● Exercise prompt
After finding the line containing "r²SCAN | - | 2.97 |" below, please output that line and each following one through the line containing "r²SCAN+rVV10 | - | 0.65 |", exactly as written.
------------------------
First-principles data

| Crystal | Symmetry | Case | Functional | Remark | Site-exchange energy for two neighboring atoms [eV] |
|---|---|---|---|---|---|
| cubic LaB$_6$ | Pm$\bar{3}$m | B–La exchange defect, charge: 0 | r²SCAN | ends as another defect, in which an exchanged atom lies far from the site that it was given | 13.92 |
| monoclinic Ba$_2$TaN$_3$ | C2/c | Ba–Ta exchange defect, charge: 0 | r²SCAN | - | 4.40 |
| tetragonal NaCuTe | P4/nmm | Cu–Na exchange defect, charge: 0 | r²SCAN | ends as another defect, in which an exchanged atom lies far from the site that it was given | 1.08 |
| hexagonal Sr$_4$Zn$_3$F$_{14}$ | P$\bar{6}$2m | Sr–Zn exchange defect, charge: 0 | r²SCAN | Another defect let the crystal relax to a form that is 2 meV per atom lower, so the crystal is unstable at 0 K, and these numbers are for the undistorted form | 1.91 |
| rhombohedral ScFe$_6$Ge$_4$ | R$\bar{3}$m | Fe–Ge exchange defect, charge: 0 | r²SCAN | - | 2.04 |
| arsenopyrite-type RhP$_2$ | - | P–Rh exchange defect, charge: 0 | r²SCAN | - | 3.92 |
| orthorhombic La$_2$PdZn$_3$ | Pmm2 | Pd–Zn exchange defect, charge: 0 | r²SCAN | - | 0.04 |
| monoclinic BiO$_2$ | C2/c | Bi–O exchange defect, charge: 0 | r²SCAN | ends as another defect, in which an exchanged atom lies far from the site that it was given | 7.65 |
| monoclinic Y$_7$ScO$_{12}$ | C2/c | Sc–Y exchange defect, charge: 0 | r²SCAN | - | 0.03 |
| 1T-VSe$_2$ | - | Se–V exchange defect, charge: 0 | r²SCAN+rVV10 | ends as another defect, in which an exchanged atom lies far from the site that it was given | 3.01 |
| hexagonal Co$_3$Si | P6$_3$/mmc | Co–Si exchange defect, charge: 0 | r²SCAN | - | 0.07 |
| cubic ordered Mg$_{0.25}$Zn$_{0.75}$S | P$\bar{4}$3m | Mg–Zn exchange defect, charge: 0 | r²SCAN | - | -0.04 |
| orthorhombic CdAs | Pbca | As–Cd exchange defect, charge: 0 | r²SCAN | - | 2.25 |
| cubic KSi | P$\bar{4}$3n | K–Si exchange defect, charge: 0 | r²SCAN | ends as another defect, in which an exchanged atom lies far from the site that it was given | 1.97 |
| orthorhombic Cu$_2$Au$_6$Al | Fmmm | Al–Cu exchange defect, charge: 0 | r²SCAN | - | 0.07 |
| tetragonal CuO | P4$_2$/mmc | Cu–O exchange defect, charge: 0 | r²SCAN | ends as another defect, in which an exchanged atom lies far from the site that it was given | 7.19 |
| L12 TiIr$_3$ | Pm$\bar{3}$m | Ir–Ti exchange defect, charge: 0 | r²SCAN | - | 2.39 |
| Ti4Ga5Al | P4/m | Al and Ga on each other's sites, charge: 0 | r²SCAN | - | 0.04 |
| trigonal Mo$_2$C | P$\bar{3}$1m | C–Mo exchange defect, charge: 0 | r²SCAN | ends as another defect, in which an exchanged atom lies far from the site that it was given | 8.87 |
| trigonal Ta$_2$N | P$\bar{3}$1m | N–Ta exchange defect, charge: 0 | r²SCAN | ends as another defect, in which an exchanged atom lies far from the site that it was given | 10.78 |
| cubic CuNiCr$_4$Se$_8$ | F$\bar{4}$3m | Cu–Ni exchange defect, charge: 0 | r²SCAN | - | 0.09 |
| AlB2-type HfB$_2$ | - | B–Hf exchange defect, charge: 0 | r²SCAN | - | 14.59 |
| Heusler Rh$_2$MnSn | - | Mn–Sn exchange defect, charge: 0 | r²SCAN | - | 1.26 |
| β-ZnP$_2$ | - | P–Zn exchange defect, charge: 0 | r²SCAN | - | 2.70 |
| Bi4Si3O12 | I-43d | Bi and Si on each other's sites, charge: 0 | r²SCAN | - | 2.97 |
| rhombohedral Zr$_3$Pt$_4$ | R$\bar{3}$ | Pt–Zr exchange defect, charge: 0 | r²SCAN | - | 2.02 |
| monoclinic Cs$_3$CeHo$_2$Te$_6$ | C2/m | Ce–Ho exchange defect, charge: 0 | r²SCAN+rVV10 | - | 0.01 |
| Al2SbP | I-42d | Al and Sb on each other's sites, charge: 0 | r²SCAN+rVV10 | - | 3.33 |
| orthorhombic MnAl$_6$ | Cmcm | Al–Mn exchange defect, charge: 0 | r²SCAN | - | 1.29 |
| cubic CuAlCr$_4$Te$_8$ | F$\bar{4}$3m | Al–Cu exchange defect, charge: 0 | r²SCAN+rVV10 | - | 0.65 |
| orthorhombic ordered W$_{0.5}$Mo$_{0.5}$S$_2$ | Cmm2 | Mo–W exchange defect, charge: 0 | r²SCAN+rVV10 | - | 0.01 |
| rhombohedral Ti$_8$C$_5$ | R$\bar{3}$m | C–Ti exchange defect, charge: 0 | r²SCAN | ends as another defect, in which an exchanged atom lies far from the site that it was given | 11.40 |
------------------------
● Task result
| Bi4Si3O12 | I-43d | Bi and Si on each other's sites, charge: 0 | r²SCAN | - | 2.97 |
| rhombohedral Zr$_3$Pt$_4$ | R$\bar{3}$ | Pt–Zr exchange defect, charge: 0 | r²SCAN | - | 2.02 |
| monoclinic Cs$_3$CeHo$_2$Te$_6$ | C2/m | Ce–Ho exchange defect, charge: 0 | r²SCAN+rVV10 | - | 0.01 |
| Al2SbP | I-42d | Al and Sb on each other's sites, charge: 0 | r²SCAN+rVV10 | - | 3.33 |
| orthorhombic MnAl$_6$ | Cmcm | Al–Mn exchange defect, charge: 0 | r²SCAN | - | 1.29 |
| cubic CuAlCr$_4$Te$_8$ | F$\bar{4}$3m | Al–Cu exchange defect, charge: 0 | r²SCAN+rVV10 | - | 0.65 |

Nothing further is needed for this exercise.